> **What you should do**: Output the full listing below, keeping each line exact.

> **Data excerpts**:
Relaxed point defects in YPdBi (F-43m)

Each is one defect in a periodic cell, named by the atoms that it adds and removes. Nearby atoms may have rearranged, and its site needn't be the most stable one. Unless it was free, the lattice is the bulk crystal's, which may come from another functional.

Pd in place of one Bi atom (Bi35Pd37Y36, charge -4, atomic moments summing to 0.7 μB), relaxed in r2SCAN:
108
Lattice="0 -6.6868 13.3736 13.3736 0 6.6868 -6.6868 13.3736 0" pbc="T T T"
Pd 1.594 1.621 1.604
Pd -1.649 5.029 1.671
Bi -0.012 -0.014 3.324
Y 3.346 0.292 3.341
Pd 3.34 3.344 3.34
Y -3.328 6.706 3.34
Y -0.004 10.026 3.339
Bi -3.353 10.095 3.348
Y 0.231 3.341 3.353
Y 3.353 6.406 3.354
Bi -0.019 6.7 3.356
Bi 0.007 13.351 3.351
Pd 1.675 -1.628 5.023
Pd -1.639 1.678 5.02
Pd 5.016 8.322 5.01
Pd -1.695 8.391 5.028
Pd 1.685 11.675 5.014
Pd 5.109 1.608 5.107
Pd 1.602 5.065 5.085
Y 3.351 3.356 6.454
Bi -0.004 -3.335 6.688
Y 0.015 0.027 6.683
Bi 3.353 -0.007 6.703
Y 6.722 -0.023 6.719
Bi 10.027 -0.021 6.68
Bi 6.71 3.335 6.702
Y -3.318 3.358 6.686
Bi -0.018 3.356 6.716
Y 10.041 3.358 6.686
Bi -3.361 6.699 6.696
Y -0.021 6.71 6.713
Bi 3.326 6.689 6.706
Y 6.675 6.676 6.67
Bi 10.026 6.682 6.688
Bi -0.009 10.026 6.7
Y 3.348 10.002 6.676
Bi 6.674 10.007 6.675
Y -3.352 10.056 6.706
Pd 1.68 1.678 8.342
Pd 5.027 5.027 8.342
Pd 5.01 11.681 8.347
Pd 5.019 -1.678 8.392
Pd 8.392 1.679 8.375
Pd -1.686 5.042 8.384
Pd -5.025 8.378 8.373
Pd 1.661 8.371 8.384
Pd 8.359 8.37 8.359
Y -0.012 -3.329 10.049
Bi 0.001 -0.001 10.029
Y 3.339 0.008 10.042
Bi 6.699 0.003 10.029
Y 10.064 0.009 10.036
Bi -3.348 3.336 10.03
Y 0.006 3.346 10.027
Bi 3.345 3.344 9.971
Bi 10.089 3.347 10.03
Y 6.709 3.362 10.02
Y 3.349 6.686 10.027
Bi 6.686 6.689 10.024
Bi 3.344 10.019 10.03
Y 6.696 10.046 10.036
Bi 3.331 -3.347 10.09
Y 6.688 -3.34 10.063
Y -3.351 6.701 10.057
Bi -0.006 6.692 10.051
Pd 1.667 -1.665 11.732
Pd 8.382 -1.65 11.698
Pd -1.662 1.675 11.711
Pd 5.026 1.699 11.681
Pd -5.031 4.997 11.689
Pd 1.672 5.012 11.705
Pd 8.372 5.033 11.698
Pd -1.674 8.357 11.737
Pd 5.023 8.365 11.713
Bi -0.022 -3.364 13.36
Bi 6.706 -3.337 13.358
Y 10.024 -3.338 13.384
Y 0.014 -0.011 13.391
Bi 3.351 0.004 13.359
Y 6.714 0.028 13.355
Bi 10.047 0.012 13.372
Bi -0.004 3.338 13.381
Y 3.341 3.331 13.367
Bi 6.691 3.35 13.359
Y -3.34 3.353 13.381
Bi -3.373 6.669 13.363
Y -0.013 6.701 13.39
Bi 3.33 6.683 13.367
Y 6.686 6.694 13.377
Y 3.351 -3.357 13.618
Pd 8.331 -5.017 15.05
Pd 5.089 -1.62 14.974
Pd 1.669 1.647 15.04
Pd 8.376 1.691 15.034
Pd -1.674 5.05 15.046
Pd 5.006 5.011 15.036
Pd 11.702 -1.663 15.051
Bi 9.969 -3.353 16.706
Y 6.461 -3.337 16.721
Bi 6.704 0 16.699
Y 10.028 0.004 16.723
Bi 3.341 3.265 16.705
Y 6.67 3.326 16.712
Y 3.326 6.673 16.705
Bi 6.67 6.672 16.704
Pd 11.675 -5.02 18.364
Pd 8.345 -1.662 18.392
Y 6.652 6.664 20.026
Relaxed crystal structures

Ca3SbN (Pm-3m), relaxed in r2SCAN:
{"group": "Pm-3m", "cell": {"a": 4.844}, "sites": [["Ca", "3c", 0, 0.5, 0.5], ["Sb", "1a", 0, 0, 0], ["N", "1b", 0.5, 0.5, 0.5]]}

Mg3SbN (Pm-3m), relaxed in r2SCANh:
{"group": "Pm-3m", "cell": {"a": 4.335}, "sites": [["Mg", "3c", 0, 0.5, 0.5], ["Sb", "1a", 0, 0, 0], ["N", "1b", 0.5, 0.5, 0.5]]}

Sr3AsN (Pm-3m), relaxed in r2SCAN:
{"group": "Pm-3m", "cell": {"a": 5.086}, "sites": [["Sr", "3c", 0, 0.5, 0.5], ["As", "1a", 0, 0, 0], ["N", "1b", 0.5, 0.5, 0.5]]}

Mg3InN (Pm-3m), relaxed in r2SCAN:
{"group": "Pm-3m", "cell": {"a": 4.355}, "sites": [["Mg", "3c", 0, 0.5, 0.5], ["In", "1a", 0, 0, 0], ["N", "1b", 0.5, 0.5, 0.5]]}

Mg3GaN (Pm-3m), relaxed in r2SCAN:
{"group": "Pm-3m", "cell": {"a": 4.254}, "sites": [["Mg", "3c", 0, 0.5, 0.5], ["Ga", "1a", 0, 0, 0], ["N", "1b", 0.5, 0.5, 0.5]]}

Relaxed crystal structures

Zr5Si2P2 (Cmce), relaxed in r2SCAN:
{"group": "Cmce", "cell": {"a": 13.407, "b": 7.041, "c": 6.987}, "sites": [["Zr", "4a", 0, 0, 0], ["Zr", "16g", 0.1388, 0.1672, 0.3356], ["Si", "8f", 0, 0.125, 0.6245], ["P", "8d", 0.2005, 0, 0]]}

> **Task result**:
Relaxed point defects in YPdBi (F-43m)

Each is one defect in a periodic cell, named by the atoms that it adds and removes. Nearby atoms may have rearranged, and its site needn't be the most stable one. Unless it was free, the lattice is the bulk crystal's, which may come from another functional.

Pd in place of one Bi atom (Bi35Pd37Y36, charge -4, atomic moments summing to 0.7 μB), relaxed in r2SCAN:
108
Lattice="0 -6.6868 13.3736 13.3736 0 6.6868 -6.6868 13.3736 0" pbc="T T T"
Pd 1.594 1.621 1.604
Pd -1.649 5.029 1.671
Bi -0.012 -0.014 3.324
Y 3.346 0.292 3.341
Pd 3.34 3.344 3.34
Y -3.328 6.706 3.34
Y -0.004 10.026 3.339
Bi -3.353 10.095 3.348
Y 0.231 3.341 3.353
Y 3.353 6.406 3.354
Bi -0.019 6.7 3.356
Bi 0.007 13.351 3.351
Pd 1.675 -1.628 5.023
Pd -1.639 1.678 5.02
Pd 5.016 8.322 5.01
Pd -1.695 8.391 5.028
Pd 1.685 11.675 5.014
Pd 5.109 1.608 5.107
Pd 1.602 5.065 5.085
Y 3.351 3.356 6.454
Bi -0.004 -3.335 6.688
Y 0.015 0.027 6.683
Bi 3.353 -0.007 6.703
Y 6.722 -0.023 6.719
Bi 10.027 -0.021 6.68
Bi 6.71 3.335 6.702
Y -3.318 3.358 6.686
Bi -0.018 3.356 6.716
Y 10.041 3.358 6.686
Bi -3.361 6.699 6.696
Y -0.021 6.71 6.713
Bi 3.326 6.689 6.706
Y 6.675 6.676 6.67
Bi 10.026 6.682 6.688
Bi -0.009 10.026 6.7
Y 3.348 10.002 6.676
Bi 6.674 10.007 6.675
Y -3.352 10.056 6.706
Pd 1.68 1.678 8.342
Pd 5.027 5.027 8.342
Pd 5.01 11.681 8.347
Pd 5.019 -1.678 8.392
Pd 8.392 1.679 8.375
Pd -1.686 5.042 8.384
Pd -5.025 8.378 8.373
Pd 1.661 8.371 8.384
Pd 8.359 8.37 8.359
Y -0.012 -3.329 10.049
Bi 0.001 -0.001 10.029
Y 3.339 0.008 10.042
Bi 6.699 0.003 10.029
Y 10.064 0.009 10.036
Bi -3.348 3.336 10.03
Y 0.006 3.346 10.027
Bi 3.345 3.344 9.971
Bi 10.089 3.347 10.03
Y 6.709 3.362 10.02
Y 3.349 6.686 10.027
Bi 6.686 6.689 10.024
Bi 3.344 10.019 10.03
Y 6.696 10.046 10.036
Bi 3.331 -3.347 10.09
Y 6.688 -3.34 10.063
Y -3.351 6.701 10.057
Bi -0.006 6.692 10.051
Pd 1.667 -1.665 11.732
Pd 8.382 -1.65 11.698
Pd -1.662 1.675 11.711
Pd 5.026 1.699 11.681
Pd -5.031 4.997 11.689
Pd 1.672 5.012 11.705
Pd 8.372 5.033 11.698
Pd -1.674 8.357 11.737
Pd 5.023 8.365 11.713
Bi -0.022 -3.364 13.36
Bi 6.706 -3.337 13.358
Y 10.024 -3.338 13.384
Y 0.014 -0.011 13.391
Bi 3.351 0.004 13.359
Y 6.714 0.028 13.355
Bi 10.047 0.012 13.372
Bi -0.004 3.338 13.381
Y 3.341 3.331 13.367
Bi 6.691 3.35 13.359
Y -3.34 3.353 13.381
Bi -3.373 6.669 13.363
Y -0.013 6.701 13.39
Bi 3.33 6.683 13.367
Y 6.686 6.694 13.377
Y 3.351 -3.357 13.618
Pd 8.331 -5.017 15.05
Pd 5.089 -1.62 14.974
Pd 1.669 1.647 15.04
Pd 8.376 1.691 15.034
Pd -1.674 5.05 15.046
Pd 5.006 5.011 15.036
Pd 11.702 -1.663 15.051
Bi 9.969 -3.353 16.706
Y 6.461 -3.337 16.721
Bi 6.704 0 16.699
Y 10.028 0.004 16.723
Bi 3.341 3.265 16.705
Y 6.67 3.326 16.712
Y 3.326 6.673 16.705
Bi 6.67 6.672 16.704
Pd 11.675 -5.02 18.364
Pd 8.345 -1.662 18.392
Y 6.652 6.664 20.026
Relaxed crystal structures

Ca3SbN (Pm-3m), relaxed in r2SCAN:
{"group": "Pm-3m", "cell": {"a": 4.844}, "sites": [["Ca", "3c", 0, 0.5, 0.5], ["Sb", "1a", 0, 0, 0], ["N", "1b", 0.5, 0.5, 0.5]]}

Mg3SbN (Pm-3m), relaxed in r2SCANh:
{"group": "Pm-3m", "cell": {"a": 4.335}, "sites": [["Mg", "3c", 0, 0.5, 0.5], ["Sb", "1a", 0, 0, 0], ["N", "1b", 0.5, 0.5, 0.5]]}

Sr3AsN (Pm-3m), relaxed in r2SCAN:
{"group": "Pm-3m", "cell": {"a": 5.086}, "sites": [["Sr", "3c", 0, 0.5, 0.5], ["As", "1a", 0, 0, 0], ["N", "1b", 0.5, 0.5, 0.5]]}

Mg3InN (Pm-3m), relaxed in r2SCAN:
{"group": "Pm-3m", "cell": {"a": 4.355}, "sites": [["Mg", "3c", 0, 0.5, 0.5], ["In", "1a", 0, 0, 0], ["N", "1b", 0.5, 0.5, 0.5]]}

Mg3GaN (Pm-3m), relaxed in r2SCAN:
{"group": "Pm-3m", "cell": {"a": 4.254}, "sites": [["Mg", "3c", 0, 0.5, 0.5], ["Ga", "1a", 0, 0, 0], ["N", "1b", 0.5, 0.5, 0.5]]}

Relaxed crystal structures

Zr5Si2P2 (Cmce), relaxed in r2SCAN:
{"group": "Cmce", "cell": {"a": 13.407, "b": 7.041, "c": 6.987}, "sites": [["Zr", "4a", 0, 0, 0], ["Zr", "16g", 0.1388, 0.1672, 0.3356], ["Si", "8f", 0, 0.125, 0.6245], ["P", "8d", 0.2005, 0, 0]]}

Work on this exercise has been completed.